== TASK INSTRUCTIONS ==
Needed from the data below: all lines that contain the word "Pnma".

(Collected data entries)
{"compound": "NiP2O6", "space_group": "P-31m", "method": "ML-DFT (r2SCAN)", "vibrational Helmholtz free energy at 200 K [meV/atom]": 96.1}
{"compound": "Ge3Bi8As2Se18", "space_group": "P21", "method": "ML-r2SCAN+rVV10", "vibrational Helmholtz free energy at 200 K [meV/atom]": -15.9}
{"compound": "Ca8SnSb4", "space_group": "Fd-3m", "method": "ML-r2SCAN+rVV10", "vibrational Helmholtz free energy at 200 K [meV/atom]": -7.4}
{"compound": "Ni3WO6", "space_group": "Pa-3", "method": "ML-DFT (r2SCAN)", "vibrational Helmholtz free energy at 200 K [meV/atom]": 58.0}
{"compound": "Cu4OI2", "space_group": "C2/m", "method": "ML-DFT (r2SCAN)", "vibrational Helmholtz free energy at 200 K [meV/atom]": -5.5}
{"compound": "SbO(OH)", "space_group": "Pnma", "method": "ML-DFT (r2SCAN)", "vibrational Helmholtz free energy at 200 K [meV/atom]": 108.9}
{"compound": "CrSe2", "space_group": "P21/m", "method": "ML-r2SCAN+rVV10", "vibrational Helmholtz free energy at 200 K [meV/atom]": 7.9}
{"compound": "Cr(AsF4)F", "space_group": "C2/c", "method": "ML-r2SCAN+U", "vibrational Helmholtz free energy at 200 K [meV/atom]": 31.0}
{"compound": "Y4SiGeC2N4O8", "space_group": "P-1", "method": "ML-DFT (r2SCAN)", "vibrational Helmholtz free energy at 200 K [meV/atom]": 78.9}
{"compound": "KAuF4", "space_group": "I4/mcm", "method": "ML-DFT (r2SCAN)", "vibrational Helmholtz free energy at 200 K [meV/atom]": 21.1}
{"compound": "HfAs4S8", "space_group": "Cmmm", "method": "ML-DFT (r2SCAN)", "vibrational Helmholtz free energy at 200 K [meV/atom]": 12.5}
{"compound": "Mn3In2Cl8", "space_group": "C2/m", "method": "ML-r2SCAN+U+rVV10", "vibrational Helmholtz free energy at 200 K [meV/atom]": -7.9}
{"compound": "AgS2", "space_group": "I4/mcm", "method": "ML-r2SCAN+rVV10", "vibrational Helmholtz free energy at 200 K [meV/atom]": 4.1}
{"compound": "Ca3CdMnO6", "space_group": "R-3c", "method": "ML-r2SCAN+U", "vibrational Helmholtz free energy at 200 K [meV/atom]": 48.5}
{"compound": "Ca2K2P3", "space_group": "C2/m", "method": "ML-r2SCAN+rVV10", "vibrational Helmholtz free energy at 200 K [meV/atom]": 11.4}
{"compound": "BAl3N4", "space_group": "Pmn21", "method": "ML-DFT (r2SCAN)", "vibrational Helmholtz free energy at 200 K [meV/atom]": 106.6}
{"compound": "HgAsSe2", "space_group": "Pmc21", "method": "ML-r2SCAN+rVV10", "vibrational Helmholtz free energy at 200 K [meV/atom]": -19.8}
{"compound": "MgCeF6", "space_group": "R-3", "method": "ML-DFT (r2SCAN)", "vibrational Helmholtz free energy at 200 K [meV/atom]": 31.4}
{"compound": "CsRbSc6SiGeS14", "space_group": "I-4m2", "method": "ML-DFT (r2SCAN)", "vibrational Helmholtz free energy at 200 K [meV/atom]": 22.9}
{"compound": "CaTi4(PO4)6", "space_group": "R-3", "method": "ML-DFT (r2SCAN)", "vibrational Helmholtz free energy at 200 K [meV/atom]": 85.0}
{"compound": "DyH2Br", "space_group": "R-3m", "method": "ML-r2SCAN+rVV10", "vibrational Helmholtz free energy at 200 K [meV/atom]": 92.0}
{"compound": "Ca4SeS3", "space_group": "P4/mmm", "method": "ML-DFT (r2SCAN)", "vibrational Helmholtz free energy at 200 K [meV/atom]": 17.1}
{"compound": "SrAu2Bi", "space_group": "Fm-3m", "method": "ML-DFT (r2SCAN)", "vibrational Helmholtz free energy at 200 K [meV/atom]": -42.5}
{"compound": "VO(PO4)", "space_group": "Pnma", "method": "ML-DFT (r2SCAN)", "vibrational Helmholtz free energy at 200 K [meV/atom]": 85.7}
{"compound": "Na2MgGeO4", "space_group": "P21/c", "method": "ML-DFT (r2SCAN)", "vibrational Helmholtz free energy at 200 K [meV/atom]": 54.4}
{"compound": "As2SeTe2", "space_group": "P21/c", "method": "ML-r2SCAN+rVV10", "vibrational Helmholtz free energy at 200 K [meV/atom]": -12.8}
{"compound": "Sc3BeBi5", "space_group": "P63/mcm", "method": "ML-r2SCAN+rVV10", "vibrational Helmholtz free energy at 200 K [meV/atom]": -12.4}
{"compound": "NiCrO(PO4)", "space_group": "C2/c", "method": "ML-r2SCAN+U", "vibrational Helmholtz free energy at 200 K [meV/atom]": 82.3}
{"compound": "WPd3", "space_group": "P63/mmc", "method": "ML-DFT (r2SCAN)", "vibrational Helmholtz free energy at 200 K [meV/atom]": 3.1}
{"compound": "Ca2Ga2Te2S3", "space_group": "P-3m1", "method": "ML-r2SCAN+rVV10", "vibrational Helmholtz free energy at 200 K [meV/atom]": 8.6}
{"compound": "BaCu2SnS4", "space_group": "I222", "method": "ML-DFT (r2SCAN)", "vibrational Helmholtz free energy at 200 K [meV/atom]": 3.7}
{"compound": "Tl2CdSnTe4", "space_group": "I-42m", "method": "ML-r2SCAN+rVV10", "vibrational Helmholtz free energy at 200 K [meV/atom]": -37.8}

== RESPONSE TO THIS EXERCISE ==
{"compound": "SbO(OH)", "space_group": "Pnma", "method": "ML-DFT (r2SCAN)", "vibrational Helmholtz free energy at 200 K [meV/atom]": 108.9}
{"compound": "VO(PO4)", "space_group": "Pnma", "method": "ML-DFT (r2SCAN)", "vibrational Helmholtz free energy at 200 K [meV/atom]": 85.7}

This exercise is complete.